## Exercise aim
All lines in the records that carry the string "bandgap" are to be shown.

═══ Recorded data

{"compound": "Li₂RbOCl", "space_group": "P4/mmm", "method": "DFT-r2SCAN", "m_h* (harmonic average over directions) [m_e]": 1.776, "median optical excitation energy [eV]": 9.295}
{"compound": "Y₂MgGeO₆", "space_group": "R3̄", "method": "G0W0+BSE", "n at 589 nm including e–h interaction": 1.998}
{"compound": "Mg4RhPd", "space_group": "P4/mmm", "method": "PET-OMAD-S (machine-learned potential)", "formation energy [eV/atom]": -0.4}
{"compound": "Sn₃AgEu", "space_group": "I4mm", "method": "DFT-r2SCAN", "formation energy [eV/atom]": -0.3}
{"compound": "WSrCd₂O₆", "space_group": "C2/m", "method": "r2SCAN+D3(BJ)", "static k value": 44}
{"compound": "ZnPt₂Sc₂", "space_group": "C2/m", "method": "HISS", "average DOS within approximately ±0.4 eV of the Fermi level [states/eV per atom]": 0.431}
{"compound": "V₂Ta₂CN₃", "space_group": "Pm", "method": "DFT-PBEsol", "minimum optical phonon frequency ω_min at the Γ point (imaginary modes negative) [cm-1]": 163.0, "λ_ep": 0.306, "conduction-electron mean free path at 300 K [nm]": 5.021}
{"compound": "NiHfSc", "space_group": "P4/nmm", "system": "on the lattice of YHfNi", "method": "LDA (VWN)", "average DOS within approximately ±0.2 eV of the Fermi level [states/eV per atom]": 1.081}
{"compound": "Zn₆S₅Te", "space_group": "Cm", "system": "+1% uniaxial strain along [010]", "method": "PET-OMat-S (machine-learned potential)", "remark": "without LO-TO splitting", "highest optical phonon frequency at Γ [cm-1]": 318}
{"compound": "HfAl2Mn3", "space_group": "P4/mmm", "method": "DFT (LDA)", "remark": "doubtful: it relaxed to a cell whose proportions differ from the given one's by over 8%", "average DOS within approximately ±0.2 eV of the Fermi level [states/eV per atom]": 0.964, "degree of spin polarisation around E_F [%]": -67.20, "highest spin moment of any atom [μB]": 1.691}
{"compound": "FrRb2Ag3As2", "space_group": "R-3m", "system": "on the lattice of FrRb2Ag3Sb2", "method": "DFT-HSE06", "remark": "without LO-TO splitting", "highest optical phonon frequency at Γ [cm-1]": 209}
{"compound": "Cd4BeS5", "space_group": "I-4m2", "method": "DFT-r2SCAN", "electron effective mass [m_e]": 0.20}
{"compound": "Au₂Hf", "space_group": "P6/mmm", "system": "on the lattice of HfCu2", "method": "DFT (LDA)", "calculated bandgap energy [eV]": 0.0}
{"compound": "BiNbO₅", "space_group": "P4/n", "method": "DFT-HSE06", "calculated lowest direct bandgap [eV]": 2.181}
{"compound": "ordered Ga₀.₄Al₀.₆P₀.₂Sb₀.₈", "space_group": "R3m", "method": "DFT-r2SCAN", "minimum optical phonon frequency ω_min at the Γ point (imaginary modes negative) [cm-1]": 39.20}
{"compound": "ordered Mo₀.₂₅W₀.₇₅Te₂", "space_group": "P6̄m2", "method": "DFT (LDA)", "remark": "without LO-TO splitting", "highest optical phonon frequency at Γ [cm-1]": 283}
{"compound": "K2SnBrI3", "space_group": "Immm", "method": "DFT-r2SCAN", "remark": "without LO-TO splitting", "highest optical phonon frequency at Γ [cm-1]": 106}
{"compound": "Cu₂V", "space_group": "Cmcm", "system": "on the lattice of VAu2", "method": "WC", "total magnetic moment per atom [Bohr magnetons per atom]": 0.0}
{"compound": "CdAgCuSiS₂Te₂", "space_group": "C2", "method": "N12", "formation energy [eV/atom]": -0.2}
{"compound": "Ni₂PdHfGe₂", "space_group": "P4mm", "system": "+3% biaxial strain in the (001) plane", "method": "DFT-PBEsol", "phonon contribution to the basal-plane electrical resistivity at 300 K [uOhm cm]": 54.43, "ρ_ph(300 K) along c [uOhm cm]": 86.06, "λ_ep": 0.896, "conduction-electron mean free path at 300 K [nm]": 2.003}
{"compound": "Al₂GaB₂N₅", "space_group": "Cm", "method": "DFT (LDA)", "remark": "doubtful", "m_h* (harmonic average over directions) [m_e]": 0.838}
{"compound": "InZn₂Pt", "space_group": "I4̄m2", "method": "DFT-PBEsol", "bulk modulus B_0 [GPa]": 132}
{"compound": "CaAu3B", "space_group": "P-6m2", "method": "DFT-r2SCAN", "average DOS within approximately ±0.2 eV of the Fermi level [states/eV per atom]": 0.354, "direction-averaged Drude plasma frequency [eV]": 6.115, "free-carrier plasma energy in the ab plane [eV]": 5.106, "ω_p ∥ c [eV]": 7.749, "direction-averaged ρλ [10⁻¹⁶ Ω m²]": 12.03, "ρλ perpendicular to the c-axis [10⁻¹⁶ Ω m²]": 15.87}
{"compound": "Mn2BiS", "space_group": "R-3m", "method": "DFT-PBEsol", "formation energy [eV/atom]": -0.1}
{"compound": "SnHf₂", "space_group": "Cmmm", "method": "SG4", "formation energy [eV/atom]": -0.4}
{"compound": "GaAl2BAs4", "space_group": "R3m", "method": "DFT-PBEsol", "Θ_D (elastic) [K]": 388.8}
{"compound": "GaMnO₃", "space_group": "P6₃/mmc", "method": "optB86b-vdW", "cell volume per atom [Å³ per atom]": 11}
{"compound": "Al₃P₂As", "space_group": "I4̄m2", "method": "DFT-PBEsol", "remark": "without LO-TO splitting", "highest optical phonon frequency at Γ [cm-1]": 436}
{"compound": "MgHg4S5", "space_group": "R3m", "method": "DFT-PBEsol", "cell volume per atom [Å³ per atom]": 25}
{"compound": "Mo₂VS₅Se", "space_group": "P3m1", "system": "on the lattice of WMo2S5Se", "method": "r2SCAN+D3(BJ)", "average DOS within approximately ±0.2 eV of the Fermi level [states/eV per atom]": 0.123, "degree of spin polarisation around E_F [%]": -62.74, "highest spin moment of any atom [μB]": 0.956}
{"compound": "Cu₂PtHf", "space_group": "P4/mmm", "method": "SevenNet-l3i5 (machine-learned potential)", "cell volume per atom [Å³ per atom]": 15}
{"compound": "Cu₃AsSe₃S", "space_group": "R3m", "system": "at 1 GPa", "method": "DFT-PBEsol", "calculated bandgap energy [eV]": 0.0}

══════

## Task solution
{"compound": "Au₂Hf", "space_group": "P6/mmm", "system": "on the lattice of HfCu2", "method": "DFT (LDA)", "calculated bandgap energy [eV]": 0.0}
{"compound": "BiNbO₅", "space_group": "P4/n", "method": "DFT-HSE06", "calculated lowest direct bandgap [eV]": 2.181}
{"compound": "Cu₃AsSe₃S", "space_group": "R3m", "system": "at 1 GPa", "method": "DFT-PBEsol", "calculated bandgap energy [eV]": 0.0}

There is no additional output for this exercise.